Exercise instructions: Look below for the line that has "Within derived from". Set down the lines from there through the line that has "Within r2SCAN+rVV10, scandium", exactly as written.

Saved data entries
--- --- ---
Computed values

Within DFT (r2SCAN), Sc2TeO6 (P4_2/mnm) is found to have a formation energy from the elements of -2.69 eV per atom.
Li2PtO2 (Immm) was studied in r2SCAN+rVV10, where its maximum directional lattice thermal conductivity at 300 K from the Boltzmann transport equation with r2SCAN equals 28.37 W/m-K.
Within BSE on r2SCAN, Li2CaHfF8 (I-4) is found to have a linear dichroism in F K-edge XAS of 1.09 Mb and a Bethe-Salpeter exciton binding energy Eb of the first F 1s absorption peak of 0.8 eV.
Within rev-vdW-DF2, SrBiO2I (Cmcm) is found to have a calculated direct gap Eg^dir of 3.23 eV.
Within derived from displacements and Berry phases for the dielectric response (r2SCAN), CuMg2V2O8 (P21/c) is found to have a lowest polar phonon frequency of 129 cm-1.
Within r2SCAN+rVV10, scandium indium sulfide (ScIn3S6) (R3) is found to have a density of 4.43 g/cm3, an energy relative to competing phases of 29 meV/atom and a crystal binding energy relative to isolated atoms of 4.17 eV per atom.
The (110) surface of RhZn6 (Cmmm) was studied in r2SCAN+rVV10, where its surface formation energy equals 1.25 J/m^2.
Within DFT (r2SCAN), rubidium zinc gold sulfide (RbZnAuS2) (Cmme) is found to have a density of 5.42 g/cm3, an energy relative to competing phases of 15 meV/atom and a crystal binding energy relative to isolated atoms of 3.22 eV per atom.
Within DFT (r2SCAN), strontium indium nitride (SrIn2N2) (R-3m) is found to have a density of 6.51 g/cm3, an energy relative to competing phases of -36 meV/atom and a crystal binding energy relative to isolated atoms of 3.69 eV per atom.
Sc3S4 (Cmmm) was studied in linear response in r2SCAN, where its electron-phonon mass enhancement parameter λ equals 0.23.
ordered Mg0.25Zn0.75Te (I-42m) (carriers: holes) was studied in PBEsol, with HSE06's band energies, where its acoustic-phonon contribution to the hole resistivity, to the nearest 5% equals 10 % and its density of states effective mass m*d of holes from HSE06 bands equals 0.85 m_0.
In3Te2 (R-3m) was studied in r2SCAN, for the best-conducting or the mean polarisation (remark: above a zero of ε1 at 1.00 eV that is too damped to count), where its lowest plasmon energy for the most conductive or the average polarisation equals 13.25 eV.
Within optB86b-vdW, AuGeTe (Pmn2_1) is found to have a formation energy from the elements of -0.03 eV per atom.
Within HSE06 with spin-orbit coupling where it matters, over all directions, In5As3Se3 (Pmm2) is found to have an average electron effective mass of 0.10 m_0.
Within r2SCAN+rVV10, AgCuInGaTe4 (I-4) is found to have a K0 of 51 GPa.
The (11-22) surface of U2Co3Si (P63/mmc) was studied in DFT (r2SCAN), where its surface formation energy equals 2.14 J/m^2.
DFT results

formula, symmetry, system, theory, remark, result
monoclinic indium metaphosphate (InP₃O₉), Cc, -, r2SCAN, signs depend on the cell's orientation, frequency-doubling coefficient d32 -0.78 pm/V; frequency-doubling coefficient d33 0.74 pm/V; frequency-doubling coefficient d11 -0.19 pm/V; frequency-doubling coefficient d31 0.17 pm/V; frequency-doubling coefficient d13 0.15 pm/V; frequency-doubling coefficient d12 -0.08 pm/V
orthorhombic arsenic dioxide (AsO₂), Pnma, 300 K, r²SCAN+rVV10, -, "lattice thermal conductivity along the a axis 1.9 W m-1 K-1; κ_lat (b axis) 4.0 W m-1 K-1; κL,c 2.0 W m-1 K-1"
HoSI, Pmmn, at 600 K, r²SCAN+rVV10, -, phonon frequency at 50% of cumulative κ_lat (grain size 100 nm) 62 cm^-1; phonon frequency at 90% of cumulative κ_lat (grain size 100 nm) 244 cm^-1
orthorhombic CuInSTe, I2₁2₁2₁, negative charge carriers (e⁻), r²SCAN with spin–orbit coupling, "The undoped crystal's own electrons and holes change the coefficient by 10 μV/K or more up to 10¹⁸ per cm³ at 600 K and up to 10¹⁹ at 900 K, and the second set's often at heavier doping and lower temperature too. Those values hang on the gap, and on giving electrons and holes the same relaxation time. r2SCAN usually makes a gap too narrow. HSE06 gives these bands a gap of 0.71 eV", 600 K Seebeck coefficient when doped to 1e+18 carriers per cubic centimeter -143 μV/K; 600 K Seebeck coefficient when doped to 1e+19 carriers per cubic centimeter -114 μV/K; 600 K Seebeck coefficient when doped to 1e+20 carriers per cubic centimeter -67 μV/K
--- --- ---
Finished task:
Within derived from displacements and Berry phases for the dielectric response (r2SCAN), CuMg2V2O8 (P21/c) is found to have a lowest polar phonon frequency of 129 cm-1.
Within r2SCAN+rVV10, scandium indium sulfide (ScIn3S6) (R3) is found to have a density of 4.43 g/cm3, an energy relative to competing phases of 29 meV/atom and a crystal binding energy relative to isolated atoms of 4.17 eV per atom.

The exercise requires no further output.